## WHAT THE TASK ASKS:
Copy the lines below verbatim. Begin with the first and end with the line containing "Si diffusion via".

## EXTRACTED INFORMATION:
▼
Computed values

B hopping along Si¹⁺-Si³⁺-O at a Si(110)/SiO2 interface, model E (entry 16: Si-Si 2.34 Å, Si-O-Si 128°) with charge +1 / HSE06 hybrid DFT / E_final − E_initial for the jump: -0.330 eV
As hopping along Si⁰-Si³⁺-O at a Si(001)/SiO2 interface, model A (entry 5: Si-Si 2.33 Å, Si-O-Si 131°) / r²SCAN (CP2K, relaxed, arrangements: 6, force limit: 0.015, spin orbit: False) / E_final − E_initial for the jump: 2.75 eV
O diffusion via the Si³⁺-AlH-Ge path, with AlH on the O site and Ge on the Si⁴⁺ site, at the Si(110)/SiO2 interface (model A, across site 13, ∠Si-O-Si = 142°) / HSE06 hybrid DFT / E_final − E_initial for the jump: 7.36 eV
C diffusion hop along (NH)_O–Si⁴⁺–O in Si(001)/SiO2 interface model A (around site 19, ∠Si–O–Si = 144° and 155°) / HSE06 (CP2K, on relaxed structures) / E_final − E_initial for the jump: 2.03 eV
Ge migration along the Si⁰-Si³⁺-O path at the Si(110)/SiO2 interface (model B, entry 12, Si-Si bond length 2.35 Å, Si-O-Si bond angle 128°) / HSE06 hybrid DFT / E_final − E_initial for the jump: 0.870 eV
P hop along Si³⁺–O–Si³⁺ across site 19 (∠Si–O–Si = 138°) in model C of the SiO2/Si(110) interface / HSE06 (CP2K, on relaxed structures, arrangements: 2, force limit: 0.015) / E_final − E_initial for the jump: 0.130 eV
Si diffusion via the O–Si⁴⁺–O path at the +0.7%-strained SiO2/Si(001) interface (model A, hop around site 19, ∠Si–O–Si = 144° and 155°) / PET-MAD (a learned potential, repeats: 2x2x1) / E_final − E_initial for the jump: 0.970 eV
H migration along O-Si⁴⁺-O at the Si(001)/SiO2 interface (model B, around site 12, Si-O-Si angles 138° and 133°) / HSE06 hybrid DFT / E_final − E_initial for the jump: -0.280 eV
arsenic diffusion step along a linkage running from Ge at the Si(III) position through NH at the O position to Si(IV) at the interface between Si(111) and SiO2 (model A, across 33, 149° Si–O–Si angle), strained by -2.5% / r²SCAN (VASP, relaxed, arrangements: 3) / E_final − E_initial for the jump: 1.11 eV
Si migration along B–Si³⁺–O at the Si(001)/SiO2 interface (B substituting for Si⁰, model A, entry 25, d(Si–Si) = 2.34 Å, ∠Si–O–Si = 140°) / r²SCAN (VASP, on a learned potential's structure, mesh: 2) / E_final − E_initial for the jump: -0.810 eV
▲
## RESULT OF THIS TASK:
Computed values

B hopping along Si¹⁺-Si³⁺-O at a Si(110)/SiO2 interface, model E (entry 16: Si-Si 2.34 Å, Si-O-Si 128°) with charge +1 / HSE06 hybrid DFT / E_final − E_initial for the jump: -0.330 eV
As hopping along Si⁰-Si³⁺-O at a Si(001)/SiO2 interface, model A (entry 5: Si-Si 2.33 Å, Si-O-Si 131°) / r²SCAN (CP2K, relaxed, arrangements: 6, force limit: 0.015, spin orbit: False) / E_final − E_initial for the jump: 2.75 eV
O diffusion via the Si³⁺-AlH-Ge path, with AlH on the O site and Ge on the Si⁴⁺ site, at the Si(110)/SiO2 interface (model A, across site 13, ∠Si-O-Si = 142°) / HSE06 hybrid DFT / E_final − E_initial for the jump: 7.36 eV
C diffusion hop along (NH)_O–Si⁴⁺–O in Si(001)/SiO2 interface model A (around site 19, ∠Si–O–Si = 144° and 155°) / HSE06 (CP2K, on relaxed structures) / E_final − E_initial for the jump: 2.03 eV
Ge migration along the Si⁰-Si³⁺-O path at the Si(110)/SiO2 interface (model B, entry 12, Si-Si bond length 2.35 Å, Si-O-Si bond angle 128°) / HSE06 hybrid DFT / E_final − E_initial for the jump: 0.870 eV
P hop along Si³⁺–O–Si³⁺ across site 19 (∠Si–O–Si = 138°) in model C of the SiO2/Si(110) interface / HSE06 (CP2K, on relaxed structures, arrangements: 2, force limit: 0.015) / E_final − E_initial for the jump: 0.130 eV
Si diffusion via the O–Si⁴⁺–O path at the +0.7%-strained SiO2/Si(001) interface (model A, hop around site 19, ∠Si–O–Si = 144° and 155°) / PET-MAD (a learned potential, repeats: 2x2x1) / E_final − E_initial for the jump: 0.970 eV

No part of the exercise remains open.